▸ **Task statement**
Produce word for word the lines of the data below running from the one that has "Ru(0001)-(2×2) with 0.25" to the one that has "H-covered Si(100)-p(2×1) with", inclusive, and no others.

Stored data
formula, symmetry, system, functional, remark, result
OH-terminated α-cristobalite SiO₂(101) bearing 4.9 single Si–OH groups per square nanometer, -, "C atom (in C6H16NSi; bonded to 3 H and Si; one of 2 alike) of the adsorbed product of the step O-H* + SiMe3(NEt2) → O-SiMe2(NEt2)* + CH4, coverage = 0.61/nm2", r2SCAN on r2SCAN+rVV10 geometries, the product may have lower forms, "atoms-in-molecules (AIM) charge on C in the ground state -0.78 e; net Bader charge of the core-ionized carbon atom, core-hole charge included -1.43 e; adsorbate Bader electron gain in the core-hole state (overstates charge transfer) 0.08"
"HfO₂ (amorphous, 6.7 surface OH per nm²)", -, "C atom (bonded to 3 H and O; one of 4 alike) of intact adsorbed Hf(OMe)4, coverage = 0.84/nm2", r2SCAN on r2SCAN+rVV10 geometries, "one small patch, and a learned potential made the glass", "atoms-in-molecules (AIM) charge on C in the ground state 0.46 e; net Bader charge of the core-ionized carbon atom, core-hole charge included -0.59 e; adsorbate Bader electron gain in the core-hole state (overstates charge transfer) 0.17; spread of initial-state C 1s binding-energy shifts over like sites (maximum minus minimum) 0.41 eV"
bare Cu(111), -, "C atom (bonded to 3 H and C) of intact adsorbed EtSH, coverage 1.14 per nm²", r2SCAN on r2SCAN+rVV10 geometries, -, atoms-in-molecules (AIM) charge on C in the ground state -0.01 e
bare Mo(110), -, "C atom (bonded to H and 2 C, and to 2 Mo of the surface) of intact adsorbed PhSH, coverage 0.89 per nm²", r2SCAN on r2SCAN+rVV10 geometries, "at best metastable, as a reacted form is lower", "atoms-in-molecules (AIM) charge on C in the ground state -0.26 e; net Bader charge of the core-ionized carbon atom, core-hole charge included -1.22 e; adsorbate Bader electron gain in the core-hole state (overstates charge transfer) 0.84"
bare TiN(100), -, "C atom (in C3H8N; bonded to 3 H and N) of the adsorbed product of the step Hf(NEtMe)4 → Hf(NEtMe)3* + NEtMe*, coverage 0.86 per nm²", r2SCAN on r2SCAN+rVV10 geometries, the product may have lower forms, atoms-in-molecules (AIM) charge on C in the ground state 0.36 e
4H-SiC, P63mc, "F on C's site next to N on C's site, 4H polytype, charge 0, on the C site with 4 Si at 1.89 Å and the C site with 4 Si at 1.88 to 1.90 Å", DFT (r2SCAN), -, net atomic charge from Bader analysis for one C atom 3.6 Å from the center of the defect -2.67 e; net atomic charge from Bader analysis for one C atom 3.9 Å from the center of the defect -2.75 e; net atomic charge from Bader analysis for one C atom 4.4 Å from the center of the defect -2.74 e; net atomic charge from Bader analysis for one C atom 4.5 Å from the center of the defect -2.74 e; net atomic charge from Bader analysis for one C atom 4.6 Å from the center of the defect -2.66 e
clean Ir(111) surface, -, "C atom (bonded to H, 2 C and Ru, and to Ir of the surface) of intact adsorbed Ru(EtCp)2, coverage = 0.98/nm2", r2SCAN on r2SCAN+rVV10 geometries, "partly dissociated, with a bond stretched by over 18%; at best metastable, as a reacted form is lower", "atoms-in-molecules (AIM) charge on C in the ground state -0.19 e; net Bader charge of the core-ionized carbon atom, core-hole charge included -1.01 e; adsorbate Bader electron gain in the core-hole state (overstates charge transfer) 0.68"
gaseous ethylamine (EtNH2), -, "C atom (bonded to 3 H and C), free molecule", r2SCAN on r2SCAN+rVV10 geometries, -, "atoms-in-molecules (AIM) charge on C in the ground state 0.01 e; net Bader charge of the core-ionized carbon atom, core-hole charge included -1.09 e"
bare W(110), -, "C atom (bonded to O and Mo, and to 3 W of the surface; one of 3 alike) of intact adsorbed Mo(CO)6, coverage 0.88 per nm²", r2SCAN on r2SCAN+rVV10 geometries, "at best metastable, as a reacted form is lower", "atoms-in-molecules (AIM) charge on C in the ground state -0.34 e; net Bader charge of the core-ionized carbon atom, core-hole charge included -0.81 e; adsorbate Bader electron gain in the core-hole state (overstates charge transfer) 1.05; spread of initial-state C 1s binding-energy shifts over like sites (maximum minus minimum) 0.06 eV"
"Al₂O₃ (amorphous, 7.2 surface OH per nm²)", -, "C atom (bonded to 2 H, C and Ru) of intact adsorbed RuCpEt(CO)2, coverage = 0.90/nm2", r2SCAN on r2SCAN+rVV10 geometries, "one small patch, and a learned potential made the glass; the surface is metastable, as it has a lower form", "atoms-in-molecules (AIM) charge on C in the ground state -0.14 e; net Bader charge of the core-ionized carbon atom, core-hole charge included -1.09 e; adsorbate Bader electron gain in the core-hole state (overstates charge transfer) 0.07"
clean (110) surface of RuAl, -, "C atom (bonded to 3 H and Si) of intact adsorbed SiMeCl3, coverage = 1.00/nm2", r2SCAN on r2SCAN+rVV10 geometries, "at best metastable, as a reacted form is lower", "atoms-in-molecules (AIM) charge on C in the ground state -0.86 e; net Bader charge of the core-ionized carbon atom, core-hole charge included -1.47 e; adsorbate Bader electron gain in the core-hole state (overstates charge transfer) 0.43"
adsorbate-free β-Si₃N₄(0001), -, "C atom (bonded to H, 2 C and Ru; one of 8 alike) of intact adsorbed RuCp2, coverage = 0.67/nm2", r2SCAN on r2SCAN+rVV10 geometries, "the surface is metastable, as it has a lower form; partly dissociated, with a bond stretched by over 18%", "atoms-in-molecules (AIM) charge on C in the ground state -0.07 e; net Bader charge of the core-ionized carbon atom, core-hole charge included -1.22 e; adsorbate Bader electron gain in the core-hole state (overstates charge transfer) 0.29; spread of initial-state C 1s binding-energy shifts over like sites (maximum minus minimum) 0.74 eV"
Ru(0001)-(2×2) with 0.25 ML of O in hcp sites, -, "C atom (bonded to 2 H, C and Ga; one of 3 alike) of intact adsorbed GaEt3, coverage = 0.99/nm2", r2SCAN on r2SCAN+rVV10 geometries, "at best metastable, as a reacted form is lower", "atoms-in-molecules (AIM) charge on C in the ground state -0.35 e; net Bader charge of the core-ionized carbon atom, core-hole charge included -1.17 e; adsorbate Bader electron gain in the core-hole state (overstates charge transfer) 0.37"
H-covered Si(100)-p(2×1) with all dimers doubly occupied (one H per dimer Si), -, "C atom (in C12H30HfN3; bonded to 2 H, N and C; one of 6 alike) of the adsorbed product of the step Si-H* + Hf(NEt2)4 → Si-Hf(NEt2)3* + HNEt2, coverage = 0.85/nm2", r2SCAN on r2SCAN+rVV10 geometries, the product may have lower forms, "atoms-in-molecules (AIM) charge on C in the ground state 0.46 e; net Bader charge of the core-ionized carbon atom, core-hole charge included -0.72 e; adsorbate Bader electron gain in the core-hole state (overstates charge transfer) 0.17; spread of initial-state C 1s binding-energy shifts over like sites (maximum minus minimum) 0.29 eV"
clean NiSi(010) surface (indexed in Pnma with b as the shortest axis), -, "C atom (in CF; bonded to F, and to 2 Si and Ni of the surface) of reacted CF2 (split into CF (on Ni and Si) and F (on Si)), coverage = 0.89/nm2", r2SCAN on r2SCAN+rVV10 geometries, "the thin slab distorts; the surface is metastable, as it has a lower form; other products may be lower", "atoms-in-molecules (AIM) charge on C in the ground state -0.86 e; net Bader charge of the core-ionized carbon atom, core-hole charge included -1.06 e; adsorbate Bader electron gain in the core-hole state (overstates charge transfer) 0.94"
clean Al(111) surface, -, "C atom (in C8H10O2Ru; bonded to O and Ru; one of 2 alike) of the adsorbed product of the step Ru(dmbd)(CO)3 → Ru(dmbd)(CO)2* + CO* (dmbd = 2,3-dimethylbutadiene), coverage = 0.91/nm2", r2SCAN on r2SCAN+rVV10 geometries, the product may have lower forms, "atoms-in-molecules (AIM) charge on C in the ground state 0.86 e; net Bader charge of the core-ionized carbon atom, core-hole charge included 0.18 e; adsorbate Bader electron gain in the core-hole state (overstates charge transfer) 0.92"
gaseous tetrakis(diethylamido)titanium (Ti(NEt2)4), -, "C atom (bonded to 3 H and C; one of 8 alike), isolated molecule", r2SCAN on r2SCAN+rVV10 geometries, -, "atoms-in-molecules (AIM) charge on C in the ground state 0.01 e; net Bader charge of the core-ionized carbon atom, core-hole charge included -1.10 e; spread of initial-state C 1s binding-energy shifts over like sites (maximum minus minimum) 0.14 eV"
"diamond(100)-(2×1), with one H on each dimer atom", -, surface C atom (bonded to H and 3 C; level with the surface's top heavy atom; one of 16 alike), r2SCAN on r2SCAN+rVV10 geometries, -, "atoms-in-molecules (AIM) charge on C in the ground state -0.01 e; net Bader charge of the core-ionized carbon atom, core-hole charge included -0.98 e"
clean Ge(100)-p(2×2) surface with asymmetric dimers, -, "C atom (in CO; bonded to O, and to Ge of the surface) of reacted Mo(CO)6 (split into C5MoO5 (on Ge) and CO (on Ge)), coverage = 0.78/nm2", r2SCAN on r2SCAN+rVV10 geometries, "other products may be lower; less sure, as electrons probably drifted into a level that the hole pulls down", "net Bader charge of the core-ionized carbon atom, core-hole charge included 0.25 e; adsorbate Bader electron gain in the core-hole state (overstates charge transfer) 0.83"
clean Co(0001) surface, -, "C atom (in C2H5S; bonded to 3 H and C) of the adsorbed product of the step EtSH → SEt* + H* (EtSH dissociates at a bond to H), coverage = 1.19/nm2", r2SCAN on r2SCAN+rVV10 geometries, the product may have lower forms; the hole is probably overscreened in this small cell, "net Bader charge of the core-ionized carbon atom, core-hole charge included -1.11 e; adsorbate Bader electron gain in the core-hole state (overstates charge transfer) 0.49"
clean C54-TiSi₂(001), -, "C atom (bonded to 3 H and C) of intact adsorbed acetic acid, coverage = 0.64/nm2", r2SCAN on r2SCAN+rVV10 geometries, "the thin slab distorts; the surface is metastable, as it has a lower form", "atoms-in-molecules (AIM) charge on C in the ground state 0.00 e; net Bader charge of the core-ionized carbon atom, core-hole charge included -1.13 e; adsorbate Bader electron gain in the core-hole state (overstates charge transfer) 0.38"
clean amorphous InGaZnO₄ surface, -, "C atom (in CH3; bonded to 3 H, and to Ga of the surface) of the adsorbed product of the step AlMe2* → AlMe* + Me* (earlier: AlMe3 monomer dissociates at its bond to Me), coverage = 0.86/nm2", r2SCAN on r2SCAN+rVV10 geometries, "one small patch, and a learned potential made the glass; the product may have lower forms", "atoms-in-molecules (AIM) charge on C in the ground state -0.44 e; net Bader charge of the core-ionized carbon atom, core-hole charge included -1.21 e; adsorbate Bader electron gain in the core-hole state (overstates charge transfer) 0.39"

▸ **Response**
Ru(0001)-(2×2) with 0.25 ML of O in hcp sites, -, "C atom (bonded to 2 H, C and Ga; one of 3 alike) of intact adsorbed GaEt3, coverage = 0.99/nm2", r2SCAN on r2SCAN+rVV10 geometries, "at best metastable, as a reacted form is lower", "atoms-in-molecules (AIM) charge on C in the ground state -0.35 e; net Bader charge of the core-ionized carbon atom, core-hole charge included -1.17 e; adsorbate Bader electron gain in the core-hole state (overstates charge transfer) 0.37"
H-covered Si(100)-p(2×1) with all dimers doubly occupied (one H per dimer Si), -, "C atom (in C12H30HfN3; bonded to 2 H, N and C; one of 6 alike) of the adsorbed product of the step Si-H* + Hf(NEt2)4 → Si-Hf(NEt2)3* + HNEt2, coverage = 0.85/nm2", r2SCAN on r2SCAN+rVV10 geometries, the product may have lower forms, "atoms-in-molecules (AIM) charge on C in the ground state 0.46 e; net Bader charge of the core-ionized carbon atom, core-hole charge included -0.72 e; adsorbate Bader electron gain in the core-hole state (overstates charge transfer) 0.17; spread of initial-state C 1s binding-energy shifts over like sites (maximum minus minimum) 0.29 eV"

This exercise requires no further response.